From the line that contains "orthorhombic HfGeTe4(010) covered" through the line that contains "Calculated properties", output every line of the listing below exactly and leave out all the rest.
════════════════
DFT results

formula  case  method  remark  result
amorphous Ho0.7Si0.3O1.65 on GaN  -  DFT (r2SCAN)  a learned potential made the glass  gate dielectric density 6.822 g/cc; insulator's high-frequency relative permittivity ε∞ 3.325
V(110) on Ta2O5(110)  -  r2SCAN+rVV10  this method failed a lab check: a work of adhesion's change between two substrates  interfacial work of separation 2.58 J m⁻²; work of adhesion (capped at twice the metal surface energy) 2.58 J m⁻²; wetting angle θ 97 °
Rh(001) on corundum-type Al2O3(11−20)  -  r2SCAN+rVV10 with HSE06 band edges  -  φBn 3.64 eV
BaTiO3/KTaO3 interface (substrate: BaTiO3(001))  -  a dielectric-dependent hybrid + spin-orbit coupling  this method failed a lab check: barrier for electrons  conduction band offset (KTaO3 relative to BaTiO3) 0.168 eV
orthorhombic HfGeTe4(010) covered by cubic Co2MnGe(110)  -  r2SCAN+rVV10 with HSE06 band edges  this method failed a lab check: a barrier's change between two metals on one substrate  φBn 0.78 eV; φBp -0.12 eV
AlN/AlxGa1−xN (x = 0.125) interface (substrate: Al0.0625Ga0.9375N(0001))  -  HSE06 + spin-orbit coupling  this method failed a lab check: barrier for holes  valence band offset (AlN relative to Al0.125Ga0.875N) -0.419 eV
Zr in place of Mo at the interface of Mo(110) on 4H-SiC(0001)  1.22×10¹⁴ per cm²  DFT (r2SCAN)  an idealized interface; this method failed its lab check on Si and Ge  n-type SBH modulation by the interfacial dopant, relative to the undoped contact 0.07 eV
orthorhombic Ca3SiO(110) covered by hexagonal La(0001)  -  r2SCAN+rVV10  -  shortest distance across the interface 2.69 angstrom; interface dipole potential step ΔV 0.91 eV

Formula, Space group, Functional, Volume [Å³/atom]
intermetallic Ta2NbPt, "Fm-3m, No. 225", DFT (r2SCAN), 17.0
Calculated properties

Formula & Case & Theory & Remark & Lower bound on log10 of the ratio of the uptake rate on H-terminated SiGe to that on SiO$_2$ at 150 °C & Lower bound on log10 of the ratio of the uptake rate on H-terminated SiGe to that on SiO$_2$ at 250 °C & Lower bound on log10 of the ratio of the uptake rate on H-terminated SiGe to that on SiO$_2$ at 350 °C & log10 uptake rate ratio (H-terminated SiGe over SiO$_2$, 150 °C, upper bound) & log10 uptake rate ratio (H-terminated SiGe over SiO$_2$, 250 °C, upper bound) & log10 uptake rate ratio (H-terminated SiGe over SiO$_2$, 350 °C, upper bound) \\
\hline
Si0.5Ge0.5(100)-(2×1), with one H on each dimer atom versus amorphous SiO2 with 4.1 OH per nm² & initial uptake of HfCl4 with no inhibitor, precursor at 10 Pa & transition-state theory on r2SCAN+rVV10 (no better than guessing on published processes) & this method missed its lab check on sticking probabilities; first steps on ideal surfaces, not a film's selectivity; one patch of a glass that a learned potential made; the limits are for a further step that takes 1 s or no time; the slab has a lower form; this approach missed its lab check on selectivity & -15.5 & -13.2 & -11.5 & -12.9 & -11.3 & -10.1 \\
════════════════
* **Answer**
orthorhombic HfGeTe4(010) covered by cubic Co2MnGe(110)  -  r2SCAN+rVV10 with HSE06 band edges  this method failed a lab check: a barrier's change between two metals on one substrate  φBn 0.78 eV; φBp -0.12 eV
AlN/AlxGa1−xN (x = 0.125) interface (substrate: Al0.0625Ga0.9375N(0001))  -  HSE06 + spin-orbit coupling  this method failed a lab check: barrier for holes  valence band offset (AlN relative to Al0.125Ga0.875N) -0.419 eV
Zr in place of Mo at the interface of Mo(110) on 4H-SiC(0001)  1.22×10¹⁴ per cm²  DFT (r2SCAN)  an idealized interface; this method failed its lab check on Si and Ge  n-type SBH modulation by the interfacial dopant, relative to the undoped contact 0.07 eV
orthorhombic Ca3SiO(110) covered by hexagonal La(0001)  -  r2SCAN+rVV10  -  shortest distance across the interface 2.69 angstrom; interface dipole potential step ΔV 0.91 eV

Formula, Space group, Functional, Volume [Å³/atom]
intermetallic Ta2NbPt, "Fm-3m, No. 225", DFT (r2SCAN), 17.0
Calculated properties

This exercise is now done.